## TASK DETAILS
Verbatim output required. Print the data in full.

[Collected data]
....
Calculated properties

Calculations on ordered Hf0.5Ti1.5N(010) surface (#38) (10.4 Å thick film) with r²SCAN yield a mean distance to the nearest neighbour of 2.077 Å, a distance between the film's outermost nuclei of 9.539 Å and a shortest distance between two atoms of 2.001 Å. With GGA-PBEsol, we obtain for a (110) film of ZnO (about 9 Å thick, with Fe for the outermost Zn) a work function of 4.05 eV. Calculations on a 2D sheet of ordered GeS0.5Se0.5 (#11) (4 monolayers) with HSE06@PBE yield an electron affinity of 3.42 eV. Calculations on ordered Ge0.5SiSn0.5C (#156) with GGA-PBE yield a density of states within about 0.4 eV of the Fermi level of 0.120 states/eV per atom. With GGA-PBEsol, we obtain for HfTiSi4 (P2/c) a formation energy of -0.62 eV/atom. With r²SCAN, we obtain for Hf3As2 (#12) a volume of 19.4 Å³/atom. Calculations on In2SiGeO7 (#8) with TPSS (remark: doubtful: it includes the strain energy of another functional's geometry) yield an energy of mixing from In2Si2O7 and In2Ge2O7 in the C2/m structure of 5.521 meV/atom. Calculations on a neutral Te vacancy (next to 2 Ti and 1 Zr) in a sheet of ZrTiSe2Te2 (36-atom cell) with r²SCAN yield a calculated gap between filled and empty levels of 0.000 eV. With LAK, we obtain for ordered Zr0.25Ti0.75Si2 (#8) a density of states within about 0.4 eV of the Fermi level of 0.247 states/eV per atom. With DFT-LDA, we obtain for the (110) surface of Mo (Im-3m) (6.6 Å film) a mean distance to the nearest neighbour of 2.629 Å, a distance between the film's outermost nuclei of 4.239 Å and a shortest distance between two atoms of 2.629 Å. Calculations on B2 CoFe(110) surface (9.9 Å thick film) with MEAM (force field) yield a surface energy of 2.48 J/m2. With WC, we obtain for CrTi3N4 (#123) a net magnetic moment of 0.31 μB/atom. With GGA-PBEsol, we obtain for AgAu(11-20) surface (#166) (7.3 Å thick film) (remark: doubtful) a density of states within about 0.2 eV of the Fermi level of 0.368 states/eV per atom. With rev-vdW-DF2, we obtain for Ca2InN (Cmcm) (remark: doubtful: it includes the strain energy of another functional's geometry) a formation energy of -0.82 eV/atom. Calculations on Zn2CaP2 (#164) with PBE0@PBE yield a calculated widest gap near the Fermi level of 2.218 eV and a calculated gap between filled and empty levels of 2.218 eV. With PET-OMat-S (machine-learned potential), we obtain for the (101) surface of PtS (P42/mmc) (6.0 Å film) a surface energy of 0.62 J/m2.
amorphous AlN, reaction Al-N + HCl → Al-Cl + H-N of one molecule with one Al-N bond, at one 1.9 Å bond picked as typical, with the attacked Al bonded to 4 N, and the leaving N to 4 Al at angles of 112°, 116° and 121° to the bond, in the product / r2SCAN+rVV10 (remark: a learned potential made the glass; other bonds change too; the molecule falls apart with no barrier; the attacked bond doesn't fully break) / internuclear distance r between the attacked aluminum and the leaving nitrogen 1.90 Å / Al–Cl distance (attacked atom to the molecule's Cl) 2.69 Å / internuclear distance r from the transferred H to the Cl of the attacking molecule 2.21 Å / distance between the leaving N and the transferred H 1.03 Å
isolated Au atom on free-standing monolayer 1H-MoS2 containing a tilt grain boundary of misorientation angle 21.8° made of 5- and 7-membered rings with Mo-Mo homoelemental bonds / RPBE on r2SCAN+rVV10 geometries (remark: not checked against measurements) / activation energy for penetration of the sheet from the site where it lands 2.49 eV
gas-phase dissociation CoEt(CO)3 → Co(CO)3 + C2H5 / ωB97M-V//ωB97X-D3(BJ) (remark: not checked against measurements; the double hybrid and the other functionals disagree) / BDE at 0 K 1.67 eV
amorphous InGaZnO4, In atom (bonded to 5 O; 3.14 Å from the defect) at an O vacancy holding one H (charge -1; as H on metal; the missing O was bonded to 1 Ga and 3 Zn; nearest metals Zn at 1.8 Å, Zn at 1.9 Å, Zn at 2.0 Å, Ga at 3.0 Å and In at 3.3 Å) / LAK on r2SCAN geometries (remark: such values missed their lab check, which had only other elements; a learned potential made the glass; it may ionize in a larger cell; metals trap two of the electrons, and in HSE06 such forms are almost never as stable as charge +1; the sign means little, as η is near 1) / ¹¹⁵In quadrupole coupling C_Q (eQV_zz/h) 87 MHz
....
## RESULT OF THE EXERCISE
Calculated properties

Calculations on ordered Hf0.5Ti1.5N(010) surface (#38) (10.4 Å thick film) with r²SCAN yield a mean distance to the nearest neighbour of 2.077 Å, a distance between the film's outermost nuclei of 9.539 Å and a shortest distance between two atoms of 2.001 Å. With GGA-PBEsol, we obtain for a (110) film of ZnO (about 9 Å thick, with Fe for the outermost Zn) a work function of 4.05 eV. Calculations on a 2D sheet of ordered GeS0.5Se0.5 (#11) (4 monolayers) with HSE06@PBE yield an electron affinity of 3.42 eV. Calculations on ordered Ge0.5SiSn0.5C (#156) with GGA-PBE yield a density of states within about 0.4 eV of the Fermi level of 0.120 states/eV per atom. With GGA-PBEsol, we obtain for HfTiSi4 (P2/c) a formation energy of -0.62 eV/atom. With r²SCAN, we obtain for Hf3As2 (#12) a volume of 19.4 Å³/atom. Calculations on In2SiGeO7 (#8) with TPSS (remark: doubtful: it includes the strain energy of another functional's geometry) yield an energy of mixing from In2Si2O7 and In2Ge2O7 in the C2/m structure of 5.521 meV/atom. Calculations on a neutral Te vacancy (next to 2 Ti and 1 Zr) in a sheet of ZrTiSe2Te2 (36-atom cell) with r²SCAN yield a calculated gap between filled and empty levels of 0.000 eV. With LAK, we obtain for ordered Zr0.25Ti0.75Si2 (#8) a density of states within about 0.4 eV of the Fermi level of 0.247 states/eV per atom. With DFT-LDA, we obtain for the (110) surface of Mo (Im-3m) (6.6 Å film) a mean distance to the nearest neighbour of 2.629 Å, a distance between the film's outermost nuclei of 4.239 Å and a shortest distance between two atoms of 2.629 Å. Calculations on B2 CoFe(110) surface (9.9 Å thick film) with MEAM (force field) yield a surface energy of 2.48 J/m2. With WC, we obtain for CrTi3N4 (#123) a net magnetic moment of 0.31 μB/atom. With GGA-PBEsol, we obtain for AgAu(11-20) surface (#166) (7.3 Å thick film) (remark: doubtful) a density of states within about 0.2 eV of the Fermi level of 0.368 states/eV per atom. With rev-vdW-DF2, we obtain for Ca2InN (Cmcm) (remark: doubtful: it includes the strain energy of another functional's geometry) a formation energy of -0.82 eV/atom. Calculations on Zn2CaP2 (#164) with PBE0@PBE yield a calculated widest gap near the Fermi level of 2.218 eV and a calculated gap between filled and empty levels of 2.218 eV. With PET-OMat-S (machine-learned potential), we obtain for the (101) surface of PtS (P42/mmc) (6.0 Å film) a surface energy of 0.62 J/m2.
amorphous AlN, reaction Al-N + HCl → Al-Cl + H-N of one molecule with one Al-N bond, at one 1.9 Å bond picked as typical, with the attacked Al bonded to 4 N, and the leaving N to 4 Al at angles of 112°, 116° and 121° to the bond, in the product / r2SCAN+rVV10 (remark: a learned potential made the glass; other bonds change too; the molecule falls apart with no barrier; the attacked bond doesn't fully break) / internuclear distance r between the attacked aluminum and the leaving nitrogen 1.90 Å / Al–Cl distance (attacked atom to the molecule's Cl) 2.69 Å / internuclear distance r from the transferred H to the Cl of the attacking molecule 2.21 Å / distance between the leaving N and the transferred H 1.03 Å
isolated Au atom on free-standing monolayer 1H-MoS2 containing a tilt grain boundary of misorientation angle 21.8° made of 5- and 7-membered rings with Mo-Mo homoelemental bonds / RPBE on r2SCAN+rVV10 geometries (remark: not checked against measurements) / activation energy for penetration of the sheet from the site where it lands 2.49 eV
gas-phase dissociation CoEt(CO)3 → Co(CO)3 + C2H5 / ωB97M-V//ωB97X-D3(BJ) (remark: not checked against measurements; the double hybrid and the other functionals disagree) / BDE at 0 K 1.67 eV
amorphous InGaZnO4, In atom (bonded to 5 O; 3.14 Å from the defect) at an O vacancy holding one H (charge -1; as H on metal; the missing O was bonded to 1 Ga and 3 Zn; nearest metals Zn at 1.8 Å, Zn at 1.9 Å, Zn at 2.0 Å, Ga at 3.0 Å and In at 3.3 Å) / LAK on r2SCAN geometries (remark: such values missed their lab check, which had only other elements; a learned potential made the glass; it may ionize in a larger cell; metals trap two of the electrons, and in HSE06 such forms are almost never as stable as charge +1; the sign means little, as η is near 1) / ¹¹⁵In quadrupole coupling C_Q (eQV_zz/h) 87 MHz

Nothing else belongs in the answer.